*WORK TASK*: Once every line in the data that follows has been checked for the word "zinc", give only the number of lines that hold it.

[Dataset excerpts]
Calculated properties

Calculations on SnGe3HfSiN8 (space group Pm) (+1.5% uniaxial strain along [100]) with DFT-PBE yield a lattice constant a of 8.297 Å, a lattice constant b of 3.190 Å, a lattice constant c of 8.376 Å, a density of 5.621 g/cm³, a mean distance to the nearest neighbour of 1.865 Å and a shortest distance from Ge to its first shell of neighbours of 1.853 Å. Calculations on monoclinic SnPtTe4 (space group P2/m) (uniaxial strain ∥ [010]: +2%) with PBE+D3(BJ) yield a lattice constant a of 5.318 Å, a lattice constant b of 4.222 Å, a lattice constant c of 7.245 Å, a density of 8.414 g/cm³, a mean distance to the nearest neighbour of 2.778 Å and a shortest distance from Sn to its first shell of neighbours of 2.964 Å. Calculations on ThFe4Al8 (space group I4/mmm) (-0.75% uniaxial strain along [110]) with DFT-PBEsol yield a lattice constant a of 8.690 Å, a lattice constant c of 4.992 Å, a density of 5.914 g/cm³, a mean distance to the nearest neighbour of 2.581 Å, a shortest distance from Fe to its first shell of neighbours of 2.496 Å and a longest distance from Fe to its first shell of neighbours of 2.648 Å. With DFT-PBE, we obtain for ZrTiTa2Ir4Si4 (space group Pm) (-1% biaxial strain in the (001) plane) a lattice constant a of 6.358 Å, a lattice constant b of 3.830 Å, a lattice constant c of 7.394 Å, a density of 12.75 g/cm³, a mean distance to the nearest neighbour of 2.507 Å and a shortest distance from Ti to its first shell of neighbours of 2.671 Å. Calculations on tetragonal BaSnO2 (space group P4mm) with DFT-PBE (remark: doubtful) yield a lattice constant a of 4.273 Å and a lattice constant c of 4.248 Å. With PBE+D3(BJ), we obtain for trigonal ordered AlTe0.5Se0.25S0.25 (space group P3m1) (pressurized to 8 GPa) a lattice constant a of 3.697 Å, a lattice constant c of 15.27 Å, a density of 4.356 g/cm³, a mean distance to the nearest neighbour of 2.442 Å, a shortest distance from Te to its first shell of neighbours of 2.556 Å and a longest distance from Te to its first shell of neighbours of 2.557 Å. Calculations on tetragonal CsTlNb2O7 (space group P4/mmm) (pressurized to 2 GPa) with DFT-PBEsol yield a lattice constant a of 3.832 Å, a lattice constant c of 11.25 Å, a density of 6.381 g/cm³, a mean distance to the nearest neighbour of 2.099 Å, a shortest distance from Nb to its first shell of neighbours of 1.777 Å and a longest distance from Nb to its first shell of neighbours of 1.963 Å. Calculations on trigonal ordered In0.25Ga0.75N (space group P3m1) (uniaxial strain ∥ [0001]: -0.8%) with DFT-PBE yield a lattice constant a of 3.311 Å, a lattice constant c of 21.50 Å, a density of 6.185 g/cm³, a mean distance to the nearest neighbour of 1.979 Å, a shortest distance from Ga to its first shell of neighbours of 1.938 Å and a longest distance from Ga to its first shell of neighbours of 2.007 Å. Calculations on CaTiO2S (space group P4/mmm) with DFT-PBE yield a lattice constant a of 3.890 Å, a lattice constant c of 4.963 Å, a density of 3.361 g/cm³ and a mean distance to the nearest neighbour of 2.213 Å. Calculations on monoclinic MoNbAl4 (space group P2) (pressurized to 5 GPa) with DFT-PBE yield a lattice constant a of 4.876 Å, a lattice constant b of 6.858 Å, a lattice constant c of 8.419 Å, a density of 5.251 g/cm³, a mean distance to the nearest neighbour of 2.633 Å and a shortest distance from Mo to its first shell of neighbours of 2.606 Å. With DFT-PBE, we obtain for cubic Y12Ni6In (space group Im-3) a lattice constant a of 9.723 Å. In experiments on unstrained K2NaAlF6 (cubic elpasolite, Fm-3m), a = 8.122 Å. In experiments on unstrained K2NaAlF6 (elpasolite, Fm-3m), the density is 3.002 g/cm³ (calculated from X-ray cell). Calculations on elpasolite K2NaAlF6 ((111) plane strained biaxially by +2%) with DFT-PBEsol yield a lattice constant a of 8.193 Å, a density of 2.927 g/cm³, a mean distance to the nearest neighbour of 2.073 Å, a shortest distance from Na to its first shell of neighbours of 2.272 Å, a longest distance from Na to its first shell of neighbours of 2.272 Å and a strain normal to the (111) plane of -1.369 %. With DFT-PBEsol, we obtain for rhombohedral NaInCl4 (space group R-3m) (pressurized to 1.5 GPa) a lattice constant a of 4.840 Å, a lattice constant c of 20.12 Å, a density of 3.412 g/cm³, a mean distance to the nearest neighbour of 2.621 Å, a shortest distance from In to its first shell of neighbours of 2.400 Å and a longest distance from In to its first shell of neighbours of 2.400 Å. Calculations on trigonal WCrS2Se2 (space group P3m1) with PBE+D3(BJ) yield a lattice constant a of 3.160 Å, a lattice constant c of 12.30 Å, a density of 7.144 g/cm³, a mean distance to the nearest neighbour of 2.394 Å, a shortest distance from Cr to its first shell of neighbours of 2.306 Å and a longest distance from Cr to its first shell of neighbours of 2.423 Å. With DFT-PBE, we obtain for hexagonal Ho8CoGa3 (space group P63mc) a lattice constant a of 9.961 Å and a lattice constant c of 6.902 Å. With PBE+D3(BJ), we obtain for HfVSSe3 (space group P3m1) a lattice constant a of 3.528 Å, a lattice constant c of 23.34 Å, a density of 6.580 g/cm³, a mean distance to the nearest neighbour of 2.550 Å, a shortest distance from Se to its first shell of neighbours of 2.517 Å and a longest distance from Se to its first shell of neighbours of 2.637 Å.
Computed values

[r2SCAN] NbWCrMn (F-43m): number of 3d electrons per manganese atom in filled states = 5.9, centre of gravity of the occupied Mn 3d states with respect to the Fermi energy = -2.23 eV
[r2SCAN] La2PtZn7 (P-4m2): number of 3d electrons per zinc atom in filled states = 10, centre of gravity of the occupied Zn 3d states with respect to the Fermi energy = -7.34 eV
[r2SCAN+rVV10] CaPbGeBr6 (P-31c): number of 4p electrons per bromine atom in filled states = 5.5, bromine 4p band centre (filled states only, valence band top at zero) = -2.40 eV
[r2SCAN] RuIr5 (P4/mmm): number of 4d electrons per ruthenium atom in filled states = 7.1, centre of gravity of the occupied Ru 4d states with respect to the Fermi energy = -3.34 eV, number of 5d electrons per iridium atom in filled states = 7.8, centre of gravity of the occupied Ir 5d states with respect to the Fermi energy = -3.97 eV
[r2SCAN+U] NiMnIO6 (C2/c): number of 3d electrons per nickel atom in filled states = 8.2, nickel 3d band centre (filled states only, valence band top at zero) = -3.05 eV, number of 3d electrons per manganese atom in filled states = 4.9, manganese 3d band centre (filled states only, valence band top at zero) = -3.90 eV, number of 5p electrons per iodine atom in filled states = 1.4, iodine 5p band centre (filled states only, valence band top at zero) = -7.41 eV
[r2SCAN] Rb3CuGe4 (Pmmn): number of 4p electrons per germanium atom in filled states = 3.0, germanium 4p band centre (filled states only, valence band top at zero) = -1.78 eV
[r2SCAN] C15 ZrZn2 (Fd-3m): number of 4d electrons per zirconium atom in filled states = 3.6, centre of gravity of the occupied Zr 4d states with respect to the Fermi energy = -1.63 eV, number of 3d electrons per zinc atom in filled states = 9.9, centre of gravity of the occupied Zn 3d states with respect to the Fermi energy = -7.41 eV
[r2SCAN+U] CaFe2NpO6 (P1): number of 3d electrons per iron atom in filled states = 6.1, iron 3d band centre (filled states only, valence band top at zero) = -3.70 eV, number of 6d electrons per neptunium atom in filled states = 1.7, neptunium 6d band centre (filled states only, valence band top at zero) = -5.05 eV, number of 5f electrons per neptunium atom in filled states = 3.6, neptunium 5f band centre (filled states only, valence band top at zero) = -2.76 eV
[r2SCAN] Zr7In (Fm-3m): number of 4d electrons per zirconium atom in filled states = 3.1, centre of gravity of the occupied Zr 4d states with respect to the Fermi energy = -1.32 eV, number of 5s electrons per indium atom in filled states = 1.1, centre of gravity of the occupied In 5s states with respect to the Fermi energy = -6.02 eV, number of 5p electrons per indium atom in filled states = 2.6, centre of gravity of the occupied In 5p states with respect to the Fermi energy = -2.03 eV
[r2SCAN+rVV10] NaNpPo2 (R-3m): number of 6d electrons per neptunium atom in filled states = 1.9, neptunium 6d band centre (filled states only, valence band top at zero) = -3.33 eV, number of 5f electrons per neptunium atom in filled states = 4.2, neptunium 5f band centre (filled states only, valence band top at zero) = -1.39 eV, number of 6p electrons per polonium atom in filled states = 4.6, polonium 6p band centre (filled states only, valence band top at zero) = -2.63 eV
[r2SCAN] ZrTaAl4 (F-43m): number of 4d electrons per zirconium atom in filled states = 3.3, centre of gravity of the occupied Zr 4d states with respect to the Fermi energy = -2.29 eV, number of 5d electrons per tantalum atom in filled states = 4.2, centre of gravity of the occupied Ta 5d states with respect to the Fermi energy = -2.14 eV, number of 3p electrons per aluminum atom in filled states = 2.3, centre of gravity of the occupied Al 3p states with respect to the Fermi energy = -4.43 eV
[r2SCAN] NdRhGe (Pnma): number of 4p electrons per germanium atom in filled states = 2.8, centre of gravity of the occupied Ge 4p states with respect to the Fermi energy = -3.04 eV
[r2SCAN+rVV10] Ag2SbSe2S (Cmc2_1): number of 4d electrons per silver atom in filled states = 9.7, centre of gravity of the occupied Ag 4d states with respect to the Fermi energy = -3.54 eV, number of 5s electrons per antimony atom in filled states = 1.8, centre of gravity of the occupied Sb 5s states with respect to the Fermi energy = -8.48 eV, number of 5p electrons per antimony atom in filled states = 2.5, number of 4p electrons per selenium atom in filled states = 4.6
[r2SCAN+rVV10] XeF4 (P2_1/c): number of 5p electrons per xenon atom in filled states = 3.3, xenon 5p band centre (filled states only, valence band top at zero) = -4.74 eV, number of 2p electrons per fluorine atom in filled states = 5.5, fluorine 2p band centre (filled states only, valence band top at zero) = -2.89 eV
[r2SCAN] HoWC2 (Pnma): number of 5d electrons per holmium atom in filled states = 2.1, number of 5d electrons per tungsten atom in filled states = 4.6, number of 2p electrons per carbon atom in filled states = 3.2, centre of gravity of the occupied C 2p states with respect to the Fermi energy = -3.68 eV
[r2SCAN+rVV10] K2GeTeS2 (C2/m): number of 3p electrons per potassium atom in filled states = 6.0, potassium 3p band centre (filled states only, valence band top at zero) = -13.49 eV, number of 4s electrons per germanium atom in filled states = 1.2, germanium 4s band centre (filled states only, valence band top at zero) = -9.73 eV, number of 4p electrons per germanium atom in filled states = 2.3, number of 5s electrons per tellurium atom in filled states = 1.8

DFT results

compound	case	functional	remark	result
isolated neutral N–Bi atom pair	lowest electronic state found, classical scattering by the repulsive part of the potential, by centre-of-mass energy	scalar-relativistic Hartree-Fock	not checked against measurements	diffusion cross section at 100 eV 3.40 Å²; diffusion cross section at 300 eV 1.98 Å²; diffusion cross section at 1000 eV 0.984 Å²; diffusion cross section at 3000 eV 0.462 Å²
isolated neutral Ga–Os atom pair	lowest electronic state found, classical scattering by the repulsive part of the potential, by centre-of-mass energy	scalar-relativistic Hartree-Fock	not checked against measurements	diffusion cross section at 100 eV 4.61 Å²; diffusion cross section at 300 eV 2.92 Å²; diffusion cross section at 1000 eV 1.66 Å²; diffusion cross section at 3000 eV 0.937 Å²
isolated neutral Ca–Se atom pair	lowest electronic state found, classical scattering by the repulsive part of the potential, by centre-of-mass energy	scalar-relativistic r2SCAN	not checked against measurements	diffusion cross section at 100 eV 4.03 Å²; diffusion cross section at 300 eV 2.37 Å²; diffusion cross section at 1000 eV 1.15 Å²; diffusion cross section at 3000 eV 0.567 Å²
isolated neutral H–Ca atom pair	lowest electronic state found, classical scattering by the repulsive part of the potential, by centre-of-mass energy	scalar-relativistic r2SCAN	not checked against measurements	diffusion cross section at 100 eV 0.831 Å²; diffusion cross section at 300 eV 0.351 Å²; diffusion cross section at 1000 eV 0.102 Å²; diffusion cross section at 3000 eV 0.0267 Å²
an isolated pair of neutral Y and Lu atoms	lowest electronic state found, classical scattering by the repulsive part of the potential, by centre-of-mass energy	scalar-relativistic MP2	not checked against measurements; far from CCSD(T), as second order isn't enough	diffusion cross section at 100 eV 4.92 Å²; diffusion cross section at 300 eV 3.17 Å²; diffusion cross section at 1000 eV 1.81 Å²
an isolated pair of neutral Be and In atoms	lowest electronic state found, classical scattering by the repulsive part of the potential, by centre-of-mass energy	scalar-relativistic Hartree-Fock	not checked against measurements	diffusion cross section at 100 eV 2.44 Å²; diffusion cross section at 300 eV 1.34 Å²; diffusion cross section at 1000 eV 0.581 Å²; diffusion cross section at 3000 eV 0.241 Å²
an isolated pair of neutral Xe and Pt atoms	lowest electronic state found, classical scattering by the repulsive part of the potential, by centre-of-mass energy	scalar-relativistic CCSD(T)	not checked against measurements	diffusion cross section at 100 eV 5.79 Å²; diffusion cross section at 300 eV 3.89 Å²; diffusion cross section at 1000 eV 2.27 Å²; diffusion cross section at 3000 eV 1.27 Å²
isolated neutral S–Ag atom pair	lowest electronic state found, classical scattering by the repulsive part of the potential, by centre-of-mass energy	scalar-relativistic LDA	not checked against measurements	diffusion cross section at 100 eV 3.70 Å²; diffusion cross section at 300 eV 2.33 Å²; diffusion cross section at 1000 eV 1.24 Å²; diffusion cross section at 3000 eV 0.603 Å²
an isolated pair of neutral Ge and Ru atoms	lowest electronic state found, classical scattering by the repulsive part of the potential, by centre-of-mass energy	scalar-relativistic r2SCAN	not checked against measurements	diffusion cross section at 100 eV 4.30 Å²; diffusion cross section at 300 eV 2.74 Å²; diffusion cross section at 1000 eV 1.48 Å²; diffusion cross section at 3000 eV 0.803 Å²
isolated neutral Br–Sn atom pair	lowest electronic state found, classical scattering by the repulsive part of the potential, by centre-of-mass energy	scalar-relativistic MP2	not checked against measurements	diffusion cross section at 100 eV 4.97 Å²; diffusion cross section at 300 eV 3.13 Å²; diffusion cross section at 1000 eV 1.76 Å²; diffusion cross section at 3000 eV 0.913 Å²
isolated neutral N–As atom pair	lowest electronic state found, classical scattering by the repulsive part of the potential, by centre-of-mass energy	scalar-relativistic MP2	not checked against measurements	diffusion cross section at 100 eV 2.39 Å²; diffusion cross section at 300 eV 1.36 Å²
an isolated pair of neutral Hg and Tl atoms	lowest electronic state found, classical scattering by the repulsive part of the potential, by centre-of-mass energy	scalar-relativistic CCSD(T)	not checked against measurements	diffusion cross section at 100 eV 6.33 Å²; diffusion cross section at 300 eV 4.20 Å²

*TASK SOLUTION*: 2